What to produce: Only the lines from the one containing "V(Al) center | r²SCAN | 0.00 |" through the last line below should be written out, exactly and with both ends kept.

== == ==

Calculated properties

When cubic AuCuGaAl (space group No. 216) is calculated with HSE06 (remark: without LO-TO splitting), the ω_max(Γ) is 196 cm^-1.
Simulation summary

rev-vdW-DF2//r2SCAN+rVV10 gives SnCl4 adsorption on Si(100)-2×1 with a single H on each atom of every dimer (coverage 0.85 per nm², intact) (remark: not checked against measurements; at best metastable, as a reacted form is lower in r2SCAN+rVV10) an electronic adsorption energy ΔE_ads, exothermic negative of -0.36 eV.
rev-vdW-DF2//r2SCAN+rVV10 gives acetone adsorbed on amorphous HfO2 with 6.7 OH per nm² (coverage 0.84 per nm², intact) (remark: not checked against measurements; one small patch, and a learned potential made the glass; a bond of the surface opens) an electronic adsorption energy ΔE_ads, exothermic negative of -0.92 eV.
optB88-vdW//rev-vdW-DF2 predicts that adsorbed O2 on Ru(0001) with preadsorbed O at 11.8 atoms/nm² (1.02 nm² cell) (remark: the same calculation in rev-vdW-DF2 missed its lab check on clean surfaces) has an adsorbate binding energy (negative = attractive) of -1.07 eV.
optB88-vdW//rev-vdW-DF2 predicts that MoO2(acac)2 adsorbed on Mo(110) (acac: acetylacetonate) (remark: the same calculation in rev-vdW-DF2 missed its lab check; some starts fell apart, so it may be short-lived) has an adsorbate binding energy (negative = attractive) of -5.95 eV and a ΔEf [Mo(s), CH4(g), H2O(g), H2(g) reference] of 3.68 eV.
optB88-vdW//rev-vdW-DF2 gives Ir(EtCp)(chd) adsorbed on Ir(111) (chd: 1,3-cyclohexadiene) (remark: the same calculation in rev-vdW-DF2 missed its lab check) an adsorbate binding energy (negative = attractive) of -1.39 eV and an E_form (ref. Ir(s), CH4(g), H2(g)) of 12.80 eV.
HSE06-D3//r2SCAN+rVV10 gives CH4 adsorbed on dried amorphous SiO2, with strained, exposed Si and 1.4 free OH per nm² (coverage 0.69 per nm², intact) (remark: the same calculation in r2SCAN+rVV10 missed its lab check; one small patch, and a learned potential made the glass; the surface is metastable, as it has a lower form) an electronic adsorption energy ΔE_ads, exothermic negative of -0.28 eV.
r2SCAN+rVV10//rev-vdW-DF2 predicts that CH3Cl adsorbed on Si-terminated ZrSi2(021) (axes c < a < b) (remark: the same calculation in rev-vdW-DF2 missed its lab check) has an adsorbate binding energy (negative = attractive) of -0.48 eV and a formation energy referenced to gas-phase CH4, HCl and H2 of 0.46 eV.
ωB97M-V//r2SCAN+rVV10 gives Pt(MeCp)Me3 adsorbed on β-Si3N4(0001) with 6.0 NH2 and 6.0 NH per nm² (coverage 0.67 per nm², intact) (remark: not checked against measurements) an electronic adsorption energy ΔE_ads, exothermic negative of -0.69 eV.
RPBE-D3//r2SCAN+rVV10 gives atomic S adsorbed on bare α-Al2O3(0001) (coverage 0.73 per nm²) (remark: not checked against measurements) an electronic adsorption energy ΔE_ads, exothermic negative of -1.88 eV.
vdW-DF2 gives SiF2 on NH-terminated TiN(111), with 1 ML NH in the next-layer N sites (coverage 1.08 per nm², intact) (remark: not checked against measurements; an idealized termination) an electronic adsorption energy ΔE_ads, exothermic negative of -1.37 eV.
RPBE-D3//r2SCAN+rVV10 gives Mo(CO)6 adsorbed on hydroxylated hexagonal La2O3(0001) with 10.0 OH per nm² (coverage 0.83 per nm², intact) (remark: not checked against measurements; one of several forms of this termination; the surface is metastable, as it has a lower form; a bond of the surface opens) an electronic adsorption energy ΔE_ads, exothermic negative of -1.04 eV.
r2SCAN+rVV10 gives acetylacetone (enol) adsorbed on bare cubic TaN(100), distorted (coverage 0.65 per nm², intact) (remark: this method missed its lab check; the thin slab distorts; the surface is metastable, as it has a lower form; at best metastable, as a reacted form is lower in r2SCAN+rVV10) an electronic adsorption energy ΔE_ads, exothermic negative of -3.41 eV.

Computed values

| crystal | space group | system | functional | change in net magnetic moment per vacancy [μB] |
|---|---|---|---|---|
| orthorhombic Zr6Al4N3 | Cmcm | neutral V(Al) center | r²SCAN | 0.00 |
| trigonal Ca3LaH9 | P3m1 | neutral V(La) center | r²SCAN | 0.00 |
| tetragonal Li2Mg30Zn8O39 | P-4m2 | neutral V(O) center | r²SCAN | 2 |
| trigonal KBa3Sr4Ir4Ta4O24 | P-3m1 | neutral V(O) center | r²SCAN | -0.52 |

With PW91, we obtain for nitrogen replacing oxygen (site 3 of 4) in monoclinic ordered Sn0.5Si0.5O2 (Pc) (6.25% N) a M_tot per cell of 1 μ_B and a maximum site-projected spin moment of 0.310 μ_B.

== == ==

Solution to the exercise:
| orthorhombic Zr6Al4N3 | Cmcm | neutral V(Al) center | r²SCAN | 0.00 |
| trigonal Ca3LaH9 | P3m1 | neutral V(La) center | r²SCAN | 0.00 |
| tetragonal Li2Mg30Zn8O39 | P-4m2 | neutral V(O) center | r²SCAN | 2 |
| trigonal KBa3Sr4Ir4Ta4O24 | P-3m1 | neutral V(O) center | r²SCAN | -0.52 |

With PW91, we obtain for nitrogen replacing oxygen (site 3 of 4) in monoclinic ordered Sn0.5Si0.5O2 (Pc) (6.25% N) a M_tot per cell of 1 μ_B and a maximum site-projected spin moment of 0.310 μ_B.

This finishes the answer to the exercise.